Output every record again so that it matches the original word for word.

== == ==

{"formula": "Ca₂MgTl₄Al₂", "sg": "P1̄", "case": "P-1 order with 67% unlike pairs", "xc": "DFT (r2SCAN)", "remark": "doubtful: it includes the strain energy of another functional's geometry", "energy relative to the C2/m order [meV/atom]": 19.58}
{"formula": "PbMgSe₂", "sg": "R3̄m", "case": "P-1 order with 50% unlike pairs", "xc": "PET-OMat-S (machine-learned potential)", "energy relative to the C2/m order [meV/atom]": -23.87}
{"formula": "Sc₂InGa₂N₅", "sg": "P1̄", "case": "P-1 order with 56% unlike pairs", "xc": "GAM", "remark": "doubtful: it includes the strain energy of another functional's geometry", "energy relative to the C2/m order [meV/atom]": -1.311}
{"formula": "Cu2ZnSnO4", "sg": "P-1", "case": "P-1 order", "xc": "BLYP", "remark": "doubtful: it includes the strain energy of another functional's geometry", "energy relative to the C2/m order [meV/atom]": -0.932}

Crystal, Case, Method, Remark, Result
atomic fluorine adsorbed on the AlN(10-10) surface with one NH2 on each topmost Al atom and one H on each topmost N atom, 1.08/nm² coverage, HSE06-D3//r²SCAN+rVV10, not checked against measurements, "E_ads (negative for stable adsorption) -2.27 eV; adsorption energy E_ads, with ½ E(F2) as the adsorbate reference -1.50 eV"
amorphous Si3N4 with 4.3 NH2 and 4.3 NH per nm², "reaction [C5HF6O2]* + Hf(NMe2)4 → NMe2* + [C5HF6O2]Hf(NMe2)3 (Hf(NMe2)4 = tetrakis(dimethylamido)hafnium) at a full inhibitor layer of hexafluoroacetylacetone (enol) (bound by Hhfac + NH2* → C5HO2F6* + NH3; 1.7 per nm²), less one molecule per cell,, 1.16 nm² cell", optB88-vdW//r²SCAN+rVV10, not checked against measurements; its edge-sharing tetrahedra may be unusually reactive; one patch of a glass that a learned potential made; the slab has a lower form, "reaction energy to the adsorbed products, relative to the separated reactants -2.11 eV; reaction energy from the separated reactants to the separated products -0.79 eV"
wz-GaN with a cation-site B concentration of 16.7%, "(0001) film with εxx = εyy = +1% in the film plane, one Ga40B8N48 SQS supercell, all dipoles reversed together via the layered hexagonal structure", r²SCAN+rVV10, -, Psp (half the switching charge along c) 139.9 μC cm⁻²; mean anion travel with respect to the cation sublattice 1.214 Å; effective charge per anion over the polarisation reversal path -2.99 e
zinc blende AlN with Mg on 8.33% of the cation sites and Hf on 8.33% of the cation sites, "stress-free, one quasi-random Al40Mg4Hf4N48 cell", r²SCAN+rVV10, not checked against measurements, total energy relative to the wurtzite structure 54.0 meV per formula unit
metathesis reaction Rh(CH2CHCH2)3 + BCl3 → Rh(CH2CHCH2)2Cl + BCl2CH2CHCH2 in the gas phase, -, PBE0-D3(BJ)//ωB97X-D3(BJ), not checked against measurements, 298 K enthalpy of the transition structure for elementary step 1 of 2 on the singlet PES relative to infinitely separated reactants -15.5 kJ mol⁻¹
"H-transfer step from adsorbed CH3NHC to the Ru(10-11) surface, CH3NHC* → CH2NHC* + H*", -, harmonic transition-state theory on r²SCAN+rVV10//rev-vdW-DF2, the same calculation in rev-vdW-DF2 missed its lab check on barriers, "log10 of the forward rate coefficient in s⁻¹ at 200 °C 5.5; log10 of the forward rate coefficient in s⁻¹ at 300 °C 6.8; log10 of the forward rate coefficient in s⁻¹ at 400 °C 7.7; log10 of the site-normalized backward rate constant in s⁻¹ at unit coverages, 300 °C 5.5"
the reaction TaCp(CO)3* → TaCp(CO)2* + CO* on Al-terminated Al3Ta(110), -, r²SCAN+rVV10//rev-vdW-DF2, the same calculation in rev-vdW-DF2 missed its lab check, forward activation barrier from the adsorbed reactant 1.31 eV
α-AlF3(01-12) at the pentacoordinated surface site, "reaction AlI2* + F* → Al vacancy + AlFI2(g) at a top Al atom (originally bonded to 5 F), A = 1.92 nm² per surface cell", ωB97M-V//r²SCAN+rVV10, not checked against measurements; a state may be metastable, E_des of the etch product 3.95 eV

== == ==

__Answer box__.
{"formula": "Ca₂MgTl₄Al₂", "sg": "P1̄", "case": "P-1 order with 67% unlike pairs", "xc": "DFT (r2SCAN)", "remark": "doubtful: it includes the strain energy of another functional's geometry", "energy relative to the C2/m order [meV/atom]": 19.58}
{"formula": "PbMgSe₂", "sg": "R3̄m", "case": "P-1 order with 50% unlike pairs", "xc": "PET-OMat-S (machine-learned potential)", "energy relative to the C2/m order [meV/atom]": -23.87}
{"formula": "Sc₂InGa₂N₅", "sg": "P1̄", "case": "P-1 order with 56% unlike pairs", "xc": "GAM", "remark": "doubtful: it includes the strain energy of another functional's geometry", "energy relative to the C2/m order [meV/atom]": -1.311}
{"formula": "Cu2ZnSnO4", "sg": "P-1", "case": "P-1 order", "xc": "BLYP", "remark": "doubtful: it includes the strain energy of another functional's geometry", "energy relative to the C2/m order [meV/atom]": -0.932}

Crystal, Case, Method, Remark, Result
atomic fluorine adsorbed on the AlN(10-10) surface with one NH2 on each topmost Al atom and one H on each topmost N atom, 1.08/nm² coverage, HSE06-D3//r²SCAN+rVV10, not checked against measurements, "E_ads (negative for stable adsorption) -2.27 eV; adsorption energy E_ads, with ½ E(F2) as the adsorbate reference -1.50 eV"
amorphous Si3N4 with 4.3 NH2 and 4.3 NH per nm², "reaction [C5HF6O2]* + Hf(NMe2)4 → NMe2* + [C5HF6O2]Hf(NMe2)3 (Hf(NMe2)4 = tetrakis(dimethylamido)hafnium) at a full inhibitor layer of hexafluoroacetylacetone (enol) (bound by Hhfac + NH2* → C5HO2F6* + NH3; 1.7 per nm²), less one molecule per cell,, 1.16 nm² cell", optB88-vdW//r²SCAN+rVV10, not checked against measurements; its edge-sharing tetrahedra may be unusually reactive; one patch of a glass that a learned potential made; the slab has a lower form, "reaction energy to the adsorbed products, relative to the separated reactants -2.11 eV; reaction energy from the separated reactants to the separated products -0.79 eV"
wz-GaN with a cation-site B concentration of 16.7%, "(0001) film with εxx = εyy = +1% in the film plane, one Ga40B8N48 SQS supercell, all dipoles reversed together via the layered hexagonal structure", r²SCAN+rVV10, -, Psp (half the switching charge along c) 139.9 μC cm⁻²; mean anion travel with respect to the cation sublattice 1.214 Å; effective charge per anion over the polarisation reversal path -2.99 e
zinc blende AlN with Mg on 8.33% of the cation sites and Hf on 8.33% of the cation sites, "stress-free, one quasi-random Al40Mg4Hf4N48 cell", r²SCAN+rVV10, not checked against measurements, total energy relative to the wurtzite structure 54.0 meV per formula unit
metathesis reaction Rh(CH2CHCH2)3 + BCl3 → Rh(CH2CHCH2)2Cl + BCl2CH2CHCH2 in the gas phase, -, PBE0-D3(BJ)//ωB97X-D3(BJ), not checked against measurements, 298 K enthalpy of the transition structure for elementary step 1 of 2 on the singlet PES relative to infinitely separated reactants -15.5 kJ mol⁻¹
"H-transfer step from adsorbed CH3NHC to the Ru(10-11) surface, CH3NHC* → CH2NHC* + H*", -, harmonic transition-state theory on r²SCAN+rVV10//rev-vdW-DF2, the same calculation in rev-vdW-DF2 missed its lab check on barriers, "log10 of the forward rate coefficient in s⁻¹ at 200 °C 5.5; log10 of the forward rate coefficient in s⁻¹ at 300 °C 6.8; log10 of the forward rate coefficient in s⁻¹ at 400 °C 7.7; log10 of the site-normalized backward rate constant in s⁻¹ at unit coverages, 300 °C 5.5"
the reaction TaCp(CO)3* → TaCp(CO)2* + CO* on Al-terminated Al3Ta(110), -, r²SCAN+rVV10//rev-vdW-DF2, the same calculation in rev-vdW-DF2 missed its lab check, forward activation barrier from the adsorbed reactant 1.31 eV
α-AlF3(01-12) at the pentacoordinated surface site, "reaction AlI2* + F* → Al vacancy + AlFI2(g) at a top Al atom (originally bonded to 5 F), A = 1.92 nm² per surface cell", ωB97M-V//r²SCAN+rVV10, not checked against measurements; a state may be metastable, E_des of the etch product 3.95 eV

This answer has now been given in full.